*Action item:*
Write out the stretch of lines below that begins at the line with "Zn -1.904 2.36 16.253" and ends at the line with "Mg -3.967 -8.048 9.742", including both, exactly as given and nothing more.

Segment Start: The data

S 2.047 4.499 8.953
Zn -3.991 -1.343 9.504
Zn -2.069 -4.562 9.753
Zn 2.039 -4.544 9.777
Mg -0.01 -1.172 9.761
Zn -1.891 2.398 9.828
Zn 1.893 2.387 9.835
Zn 3.851 -1.39 9.852
S -1.962 -4.525 12.109
Zn 3.994 -1.219 12.142
Te -3.962 -1.122 12.099
S -0.049 -1.199 12.218
S -1.934 2.337 12.177
S 2.044 2.33 12.16
S -3.833 5.737 12.282
Zn 4.137 1.144 12.596
Zn -3.998 1.417 12.779
Zn 2.012 -2.269 12.912
Mg -3.946 -5.699 13.018
Mg 0.069 1.129 13.017
Zn -1.941 4.557 13.005
Zn -1.863 -2.379 13.061
S -2.06 -2.333 15.374
S -0.018 1.175 15.501
Mg -0.075 -1.199 16.334
Zn -1.904 2.36 16.253

One interstitial Mg atom (Mg13S36Te12Zn36, charge +2), relaxed in r2SCAN+rVV10:
97
Lattice="0 0 13.0136 -11.9072 -6.8856 0 11.9072 -6.8856 0" pbc="T T T"
Zn 5.821 -9.23 0.022
Mg 3.967 -5.733 0.01
S 1.762 -9.377 2.232
S -2.082 -9.259 2.321
S -5.959 -9.119 2.282
Te 0.017 -5.718 2.277
Te 7.921 -5.693 2.304
Te -7.948 -5.65 2.279
S -1.924 -2.394 2.303
S 1.993 -2.39 2.329
S 5.894 -9.12 2.434
S -0.058 -12.639 2.467
S -3.981 -5.638 2.471
S 4.029 -5.774 2.553
Zn 8.07 -8.263 2.922
Zn -7.98 -8.161 2.932
Zn -0.119 -8.216 2.925
Mg 3.619 -8.233 3.105
Zn 1.797 -11.485 3.25
Zn 5.844 -4.283 3.172
Zn -1.853 -11.379 3.263
Mg -3.977 -7.988 3.256
Zn -5.843 -4.472 3.264
Zn -2.084 -4.525 3.256
Zn 2.097 -4.519 3.275
Mg 0.026 -1.204 3.255
Mg 5.896 -6.861 4.193
Te -7.935 -8.087 5.533
Te 0.014 -8.062 5.524
S 5.935 -4.61 5.546
S -1.948 -11.406 5.587
S 1.997 -11.426 5.575
Te 8.012 -8.091 5.584
S 4.043 -8.01 5.595
S -5.936 -4.529 5.591
S -2.003 -4.541 5.592
S 1.971 -4.518 5.595
S -3.959 -8.096 5.722
S 0.007 -1.192 5.726
Zn -7.92 -5.566 6.217
Zn -0.01 -5.562 6.219
Zn 8.016 -5.527 6.279
Mg 0.018 -12.605 6.515
Zn -2.084 -9.261 6.517
Zn 2.067 -9.298 6.497
Zn 5.845 -9.307 6.533
Zn -5.832 -9.226 6.521
Mg -3.973 -5.735 6.527
Zn 1.864 -2.371 6.522
Mg 3.877 -5.677 6.587
Zn -1.729 -2.463 6.577
S -5.945 -9.265 8.839
S -1.997 -9.255 8.839
S 2.012 -9.237 8.814
S 5.924 -9.23 8.845
Te -7.926 -5.709 8.805
Te -0.001 -5.711 8.805
Te 7.928 -5.711 8.842
S 1.977 -2.37 8.847
S -1.979 -2.359 8.868
S -0.013 -12.586 8.971
S -3.981 -5.684 8.99
S 3.956 -5.707 9.018
Zn -7.936 -8.226 9.448
Zn -0.002 -8.232 9.431
Zn 7.924 -8.231 9.471
Zn 1.857 -11.407 9.712
Mg -3.967 -8.048 9.742
Zn -1.853 -11.394 9.772
Mg 3.957 -8.058 9.801
Zn -5.838 -4.496 9.777
Zn -2.107 -4.526 9.767
Zn 2.087 -4.51 9.782
Zn 5.814 -4.512 9.776
Mg 0.015 -1.166 9.762
S 1.959 -11.446 12.047
Te -7.959 -8.056 12.045
Te -0.036 -8.065 12.025
S -1.991 -11.417 12.113
Te 7.929 -8.067 12.079
S -5.951 -4.492 12.124
S -1.996 -4.536 12.096
S 2.002 -4.539 12.119
S 5.925 -4.521 12.117
S -3.98 -8.057 12.21
S 0.002 -1.195 12.228
S 3.935 -8.089 12.28
Zn -0.001 -5.561 12.688
Zn -7.942 -5.542 12.684
Zn 7.918 -5.548 12.663
Zn 2.034 -9.302 12.913
Zn -5.842 -9.226 12.945
Mg -0.007 -12.614 13.002
Zn -2.135 -9.255 12.986
Mg -3.978 -5.706 13.005
Zn -1.849 -2.385 12.962
Zn 1.855 -2.381 13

Segment End: The data

*Solution to this task:*
Zn -1.904 2.36 16.253

One interstitial Mg atom (Mg13S36Te12Zn36, charge +2), relaxed in r2SCAN+rVV10:
97
Lattice="0 0 13.0136 -11.9072 -6.8856 0 11.9072 -6.8856 0" pbc="T T T"
Zn 5.821 -9.23 0.022
Mg 3.967 -5.733 0.01
S 1.762 -9.377 2.232
S -2.082 -9.259 2.321
S -5.959 -9.119 2.282
Te 0.017 -5.718 2.277
Te 7.921 -5.693 2.304
Te -7.948 -5.65 2.279
S -1.924 -2.394 2.303
S 1.993 -2.39 2.329
S 5.894 -9.12 2.434
S -0.058 -12.639 2.467
S -3.981 -5.638 2.471
S 4.029 -5.774 2.553
Zn 8.07 -8.263 2.922
Zn -7.98 -8.161 2.932
Zn -0.119 -8.216 2.925
Mg 3.619 -8.233 3.105
Zn 1.797 -11.485 3.25
Zn 5.844 -4.283 3.172
Zn -1.853 -11.379 3.263
Mg -3.977 -7.988 3.256
Zn -5.843 -4.472 3.264
Zn -2.084 -4.525 3.256
Zn 2.097 -4.519 3.275
Mg 0.026 -1.204 3.255
Mg 5.896 -6.861 4.193
Te -7.935 -8.087 5.533
Te 0.014 -8.062 5.524
S 5.935 -4.61 5.546
S -1.948 -11.406 5.587
S 1.997 -11.426 5.575
Te 8.012 -8.091 5.584
S 4.043 -8.01 5.595
S -5.936 -4.529 5.591
S -2.003 -4.541 5.592
S 1.971 -4.518 5.595
S -3.959 -8.096 5.722
S 0.007 -1.192 5.726
Zn -7.92 -5.566 6.217
Zn -0.01 -5.562 6.219
Zn 8.016 -5.527 6.279
Mg 0.018 -12.605 6.515
Zn -2.084 -9.261 6.517
Zn 2.067 -9.298 6.497
Zn 5.845 -9.307 6.533
Zn -5.832 -9.226 6.521
Mg -3.973 -5.735 6.527
Zn 1.864 -2.371 6.522
Mg 3.877 -5.677 6.587
Zn -1.729 -2.463 6.577
S -5.945 -9.265 8.839
S -1.997 -9.255 8.839
S 2.012 -9.237 8.814
S 5.924 -9.23 8.845
Te -7.926 -5.709 8.805
Te -0.001 -5.711 8.805
Te 7.928 -5.711 8.842
S 1.977 -2.37 8.847
S -1.979 -2.359 8.868
S -0.013 -12.586 8.971
S -3.981 -5.684 8.99
S 3.956 -5.707 9.018
Zn -7.936 -8.226 9.448
Zn -0.002 -8.232 9.431
Zn 7.924 -8.231 9.471
Zn 1.857 -11.407 9.712
Mg -3.967 -8.048 9.742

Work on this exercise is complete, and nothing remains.